**EXERCISE DESCRIPTION**
When the line with "Within PBE, Li<sub>4</sub>GeS<sub>2</sub>O<sub>2</sub>" appears below, start repeating lines exactly, and keep going through the line with "Within PBE, ScZnAlO<sub>4</sub>"; add nothing outside that span.

**ENTRIES PROVIDED**
········

Simulation summary

With r2SCAN, we obtain for orthorhombic SrGe₂B₂O₈ (space group Pnma) (evaluated at temperature T = 600 K) a lattice thermal conductivity κ_L of 2.0 W/m-K, an isotopically pure lattice thermal conductivity of 2.0 W/m-K, a κ_L at 100 nm grain size of 1.7 W/m-K, a lattice thermal diffusivity α_L of 0.66 mm²/s, an isochoric heat capacity per unit volume of 3.00 MJ/(m³ K) and a heat-capacity-weighted anharmonic phonon linewidth as a percentage of frequency of 4.3.
With r2SCAN+rVV10, we obtain for monoclinic Sr₃Ga₂Sb₄ (space group C2/c) (evaluated at temperature T = 600 K) a phononic part of the thermal conductivity for heat flow along the crystallographic a axis of 0.74 W/m-K, a b-axis lattice thermal conductivity of 0.82 W/m-K and a LTC along the c-axis of 0.59 W/m-K.
With r2SCAN, we obtain for LiSr3As2H (space group Pnma) (at 300 K) a lattice thermal conductivity κ_L of 2.3 W/m-K, an isotopically pure lattice thermal conductivity of 2.4 W/m-K, a κ_L at 100 nm grain size of 1.8 W/m-K, a lattice thermal diffusivity α_L of 1.6 mm²/s, an isochoric heat capacity per unit volume of 1.45 MJ/(m³ K) and a heat-capacity-weighted anharmonic phonon linewidth as a percentage of frequency of 1.6.
Calculations on rhombohedral BaSr₂(PO₄)₂ (space group R-3m) (evaluated at temperature T = 300 K) with r2SCAN yield a lattice thermal conductivity κ_L of 1.8 W/m-K, an isotopically pure lattice thermal conductivity of 1.8 W/m-K, a κ_L at 100 nm grain size of 1.6 W/m-K, a lattice thermal diffusivity α_L of 0.83 mm²/s, an isochoric heat capacity per unit volume of 2.20 MJ/(m³ K) and a heat-capacity-weighted anharmonic phonon linewidth as a percentage of frequency of 3.6.
With r2SCAN+rVV10, we obtain for orthorhombic Cs₂PdSb₂ (space group Cmcm) (evaluated at temperature T = 300 K) a phononic part of the thermal conductivity for heat flow along the crystallographic a axis of 0.31 W/m-K, a b-axis lattice thermal conductivity of 0.28 W/m-K and a LTC along the c-axis of 0.54 W/m-K.
Calculations on orthorhombic CaYCuTeS₂ (space group Cmcm) (evaluated at temperature T = 300 K) with r2SCAN yield a phononic part of the thermal conductivity for heat flow along the crystallographic a axis of 3.9 W/m-K, a b-axis lattice thermal conductivity of 1.6 W/m-K and a LTC along the c-axis of 3.2 W/m-K.
Calculations on Li2SrSnS4 (space group I-42m) (at 300 K) with r2SCAN yield a lattice thermal conductivity κ_L of 2.4 W/m-K, an isotopically pure lattice thermal conductivity of 2.5 W/m-K, a κ_L at 100 nm grain size of 1.9 W/m-K, a lattice thermal diffusivity α_L of 1.5 mm²/s, an isochoric heat capacity per unit volume of 1.66 MJ/(m³ K) and a heat-capacity-weighted anharmonic phonon linewidth as a percentage of frequency of 2.6.
With r2SCAN+rVV10, we obtain for defect chalcopyrite CdAl2Te4 (space group I-4) (at 600 K) a phononic part of the thermal conductivity for heat flow along the crystallographic a axis of 1.7 W/m-K, a b-axis lattice thermal conductivity of 1.7 W/m-K and a LTC along the c-axis of 1.8 W/m-K.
Calculated properties

Within PBEsol, Mg<sub>2</sub>SnGeN<sub>4</sub> (Pc, #7) is found to have a CBM effective mass of 0.18 mₑ.

A nanosheet of 1T-SnSe<sub>2</sub> (layer count 1) was studied in LDA, where its CBM effective mass equals 0.32 mₑ.

Within PBE, Li<sub>4</sub>GeS<sub>2</sub>O<sub>2</sub> (Cmcm, #63) (remark: doubtful) is found to have a CBM effective mass of 0.75 mₑ.

ordered AlP<sub>0.5</sub>As<sub>0.5</sub> (P1, #1) was studied in PBE (remark: doubtful), where its CBM effective mass equals 0.32 mₑ.

Within SCAN, ScIn<sub>3</sub>O<sub>6</sub> (Cm, #8) is found to have a CBM effective mass of 0.27 mₑ.

InGaScN3 (P21) was studied in LDA, where its CBM effective mass equals 0.42 mₑ.

Within PBE+D3(BJ), BiSb<sub>3</sub>Se<sub>4</sub>Te<sub>2</sub> (Pm, #6) (remark: doubtful: the gap is so narrow that the bands may be inverted) is found to have a CBM effective mass of 0.12 mₑ.

A nanosheet of Sn<sub>4</sub>TeS<sub>3</sub>Se<sub>4</sub> (P3m1, #156) (layer count 1) was studied in PBE+D3(BJ), where its CBM effective mass equals 0.32 mₑ.

Within PBEsol, ScIn2AlN4 (Pmmm) is found to have a CBM effective mass of 0.14 mₑ.

Within PBE, ScZnAlO<sub>4</sub> (R3m, #160) is found to have a CBM effective mass of 0.40 mₑ.

Ga<sub>3</sub>Al<sub>2</sub>P<sub>3</sub>As<sub>2</sub> (R3m, #160) was studied in LDA, where its CBM effective mass equals 0.36 mₑ.

MgZnIn4O8 (F-43m) was studied in r2SCAN+D4, where its CBM effective mass equals 0.24 mₑ.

Si₄GeC₃ (space group Cm, No. 8); DFT-r2SCAN; average distance from Ge to its 4 nearest neighbors 2.155 Å; average distance from C to its 4 nearest neighbors 1.892 Å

········

**EXERCISE OUTPUT**
Within PBE, Li<sub>4</sub>GeS<sub>2</sub>O<sub>2</sub> (Cmcm, #63) (remark: doubtful) is found to have a CBM effective mass of 0.75 mₑ.

ordered AlP<sub>0.5</sub>As<sub>0.5</sub> (P1, #1) was studied in PBE (remark: doubtful), where its CBM effective mass equals 0.32 mₑ.

Within SCAN, ScIn<sub>3</sub>O<sub>6</sub> (Cm, #8) is found to have a CBM effective mass of 0.27 mₑ.

InGaScN3 (P21) was studied in LDA, where its CBM effective mass equals 0.42 mₑ.

Within PBE+D3(BJ), BiSb<sub>3</sub>Se<sub>4</sub>Te<sub>2</sub> (Pm, #6) (remark: doubtful: the gap is so narrow that the bands may be inverted) is found to have a CBM effective mass of 0.12 mₑ.

A nanosheet of Sn<sub>4</sub>TeS<sub>3</sub>Se<sub>4</sub> (P3m1, #156) (layer count 1) was studied in PBE+D3(BJ), where its CBM effective mass equals 0.32 mₑ.

Within PBEsol, ScIn2AlN4 (Pmmm) is found to have a CBM effective mass of 0.14 mₑ.

Within PBE, ScZnAlO<sub>4</sub> (R3m, #160) is found to have a CBM effective mass of 0.40 mₑ.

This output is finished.